▶ **Assigned task**: Repeat every record exactly.

Data excerpts:

- Opening Delimiter -

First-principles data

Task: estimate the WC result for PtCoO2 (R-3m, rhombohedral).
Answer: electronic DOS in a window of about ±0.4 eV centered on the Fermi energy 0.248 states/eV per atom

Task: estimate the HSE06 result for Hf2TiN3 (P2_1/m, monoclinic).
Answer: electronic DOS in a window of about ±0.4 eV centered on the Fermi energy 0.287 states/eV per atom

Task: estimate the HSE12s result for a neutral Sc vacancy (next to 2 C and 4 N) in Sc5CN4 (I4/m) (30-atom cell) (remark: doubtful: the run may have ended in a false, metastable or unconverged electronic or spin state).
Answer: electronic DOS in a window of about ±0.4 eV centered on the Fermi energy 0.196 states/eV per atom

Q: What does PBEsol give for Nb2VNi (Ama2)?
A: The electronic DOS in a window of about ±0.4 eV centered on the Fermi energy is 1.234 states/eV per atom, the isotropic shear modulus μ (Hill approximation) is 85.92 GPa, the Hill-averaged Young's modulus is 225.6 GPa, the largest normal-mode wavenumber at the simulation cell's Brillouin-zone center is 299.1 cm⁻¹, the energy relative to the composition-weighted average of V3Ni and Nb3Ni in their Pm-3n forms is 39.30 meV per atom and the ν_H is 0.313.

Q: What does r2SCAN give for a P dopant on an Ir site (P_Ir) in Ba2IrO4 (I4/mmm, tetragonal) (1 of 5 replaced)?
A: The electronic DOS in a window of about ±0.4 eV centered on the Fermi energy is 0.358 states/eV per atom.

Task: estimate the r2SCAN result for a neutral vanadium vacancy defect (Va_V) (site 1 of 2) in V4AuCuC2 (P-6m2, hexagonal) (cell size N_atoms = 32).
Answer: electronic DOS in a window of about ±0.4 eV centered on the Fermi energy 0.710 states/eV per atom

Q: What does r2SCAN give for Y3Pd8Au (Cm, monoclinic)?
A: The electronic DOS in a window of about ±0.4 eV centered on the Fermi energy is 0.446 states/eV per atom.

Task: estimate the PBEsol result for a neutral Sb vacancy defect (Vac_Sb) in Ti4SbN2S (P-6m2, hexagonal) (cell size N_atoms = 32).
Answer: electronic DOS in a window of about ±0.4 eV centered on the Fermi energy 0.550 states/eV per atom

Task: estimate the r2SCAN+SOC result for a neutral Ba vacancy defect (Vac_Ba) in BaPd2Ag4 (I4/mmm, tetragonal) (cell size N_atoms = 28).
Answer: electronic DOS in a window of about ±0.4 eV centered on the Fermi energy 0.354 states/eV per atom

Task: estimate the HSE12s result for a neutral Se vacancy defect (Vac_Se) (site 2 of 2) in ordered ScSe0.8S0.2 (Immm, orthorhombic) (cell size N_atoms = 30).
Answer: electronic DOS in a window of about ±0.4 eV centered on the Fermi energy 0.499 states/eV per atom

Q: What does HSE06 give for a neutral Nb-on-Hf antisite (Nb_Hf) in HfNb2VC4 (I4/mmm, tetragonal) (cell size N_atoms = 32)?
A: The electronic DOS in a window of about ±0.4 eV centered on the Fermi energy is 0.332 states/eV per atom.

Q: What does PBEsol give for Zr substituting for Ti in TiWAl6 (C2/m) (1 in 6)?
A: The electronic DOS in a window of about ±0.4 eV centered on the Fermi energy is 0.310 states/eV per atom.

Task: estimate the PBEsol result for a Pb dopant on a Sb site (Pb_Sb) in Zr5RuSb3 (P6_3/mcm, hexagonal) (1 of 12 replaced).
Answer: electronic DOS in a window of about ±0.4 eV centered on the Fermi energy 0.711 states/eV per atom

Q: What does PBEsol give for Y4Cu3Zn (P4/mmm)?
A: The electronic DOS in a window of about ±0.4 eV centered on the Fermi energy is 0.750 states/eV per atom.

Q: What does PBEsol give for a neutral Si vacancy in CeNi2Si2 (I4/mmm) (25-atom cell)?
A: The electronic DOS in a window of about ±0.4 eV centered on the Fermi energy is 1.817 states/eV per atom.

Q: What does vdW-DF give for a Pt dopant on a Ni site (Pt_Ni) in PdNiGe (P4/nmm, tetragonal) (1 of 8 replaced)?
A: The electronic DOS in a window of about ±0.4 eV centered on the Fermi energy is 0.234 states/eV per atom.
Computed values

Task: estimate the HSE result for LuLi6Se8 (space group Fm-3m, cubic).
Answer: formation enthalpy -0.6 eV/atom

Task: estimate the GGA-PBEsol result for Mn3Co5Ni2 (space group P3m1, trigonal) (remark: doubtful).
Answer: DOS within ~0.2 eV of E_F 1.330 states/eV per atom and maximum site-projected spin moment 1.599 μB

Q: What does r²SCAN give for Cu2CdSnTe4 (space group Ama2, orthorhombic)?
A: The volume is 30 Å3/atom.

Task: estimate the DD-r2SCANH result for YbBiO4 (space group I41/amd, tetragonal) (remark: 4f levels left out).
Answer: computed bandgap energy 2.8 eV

- Closing Delimiter -

▶ **Your response**:
First-principles data

Task: estimate the WC result for PtCoO2 (R-3m, rhombohedral).
Answer: electronic DOS in a window of about ±0.4 eV centered on the Fermi energy 0.248 states/eV per atom

Task: estimate the HSE06 result for Hf2TiN3 (P2_1/m, monoclinic).
Answer: electronic DOS in a window of about ±0.4 eV centered on the Fermi energy 0.287 states/eV per atom

Task: estimate the HSE12s result for a neutral Sc vacancy (next to 2 C and 4 N) in Sc5CN4 (I4/m) (30-atom cell) (remark: doubtful: the run may have ended in a false, metastable or unconverged electronic or spin state).
Answer: electronic DOS in a window of about ±0.4 eV centered on the Fermi energy 0.196 states/eV per atom

Q: What does PBEsol give for Nb2VNi (Ama2)?
A: The electronic DOS in a window of about ±0.4 eV centered on the Fermi energy is 1.234 states/eV per atom, the isotropic shear modulus μ (Hill approximation) is 85.92 GPa, the Hill-averaged Young's modulus is 225.6 GPa, the largest normal-mode wavenumber at the simulation cell's Brillouin-zone center is 299.1 cm⁻¹, the energy relative to the composition-weighted average of V3Ni and Nb3Ni in their Pm-3n forms is 39.30 meV per atom and the ν_H is 0.313.

Q: What does r2SCAN give for a P dopant on an Ir site (P_Ir) in Ba2IrO4 (I4/mmm, tetragonal) (1 of 5 replaced)?
A: The electronic DOS in a window of about ±0.4 eV centered on the Fermi energy is 0.358 states/eV per atom.

Task: estimate the r2SCAN result for a neutral vanadium vacancy defect (Va_V) (site 1 of 2) in V4AuCuC2 (P-6m2, hexagonal) (cell size N_atoms = 32).
Answer: electronic DOS in a window of about ±0.4 eV centered on the Fermi energy 0.710 states/eV per atom

Q: What does r2SCAN give for Y3Pd8Au (Cm, monoclinic)?
A: The electronic DOS in a window of about ±0.4 eV centered on the Fermi energy is 0.446 states/eV per atom.

Task: estimate the PBEsol result for a neutral Sb vacancy defect (Vac_Sb) in Ti4SbN2S (P-6m2, hexagonal) (cell size N_atoms = 32).
Answer: electronic DOS in a window of about ±0.4 eV centered on the Fermi energy 0.550 states/eV per atom

Task: estimate the r2SCAN+SOC result for a neutral Ba vacancy defect (Vac_Ba) in BaPd2Ag4 (I4/mmm, tetragonal) (cell size N_atoms = 28).
Answer: electronic DOS in a window of about ±0.4 eV centered on the Fermi energy 0.354 states/eV per atom

Task: estimate the HSE12s result for a neutral Se vacancy defect (Vac_Se) (site 2 of 2) in ordered ScSe0.8S0.2 (Immm, orthorhombic) (cell size N_atoms = 30).
Answer: electronic DOS in a window of about ±0.4 eV centered on the Fermi energy 0.499 states/eV per atom

Q: What does HSE06 give for a neutral Nb-on-Hf antisite (Nb_Hf) in HfNb2VC4 (I4/mmm, tetragonal) (cell size N_atoms = 32)?
A: The electronic DOS in a window of about ±0.4 eV centered on the Fermi energy is 0.332 states/eV per atom.

Q: What does PBEsol give for Zr substituting for Ti in TiWAl6 (C2/m) (1 in 6)?
A: The electronic DOS in a window of about ±0.4 eV centered on the Fermi energy is 0.310 states/eV per atom.

Task: estimate the PBEsol result for a Pb dopant on a Sb site (Pb_Sb) in Zr5RuSb3 (P6_3/mcm, hexagonal) (1 of 12 replaced).
Answer: electronic DOS in a window of about ±0.4 eV centered on the Fermi energy 0.711 states/eV per atom

Q: What does PBEsol give for Y4Cu3Zn (P4/mmm)?
A: The electronic DOS in a window of about ±0.4 eV centered on the Fermi energy is 0.750 states/eV per atom.

Q: What does PBEsol give for a neutral Si vacancy in CeNi2Si2 (I4/mmm) (25-atom cell)?
A: The electronic DOS in a window of about ±0.4 eV centered on the Fermi energy is 1.817 states/eV per atom.

Q: What does vdW-DF give for a Pt dopant on a Ni site (Pt_Ni) in PdNiGe (P4/nmm, tetragonal) (1 of 8 replaced)?
A: The electronic DOS in a window of about ±0.4 eV centered on the Fermi energy is 0.234 states/eV per atom.
Computed values

Task: estimate the HSE result for LuLi6Se8 (space group Fm-3m, cubic).
Answer: formation enthalpy -0.6 eV/atom

Task: estimate the GGA-PBEsol result for Mn3Co5Ni2 (space group P3m1, trigonal) (remark: doubtful).
Answer: DOS within ~0.2 eV of E_F 1.330 states/eV per atom and maximum site-projected spin moment 1.599 μB

Q: What does r²SCAN give for Cu2CdSnTe4 (space group Ama2, orthorhombic)?
A: The volume is 30 Å3/atom.

Task: estimate the DD-r2SCANH result for YbBiO4 (space group I41/amd, tetragonal) (remark: 4f levels left out).
Answer: computed bandgap energy 2.8 eV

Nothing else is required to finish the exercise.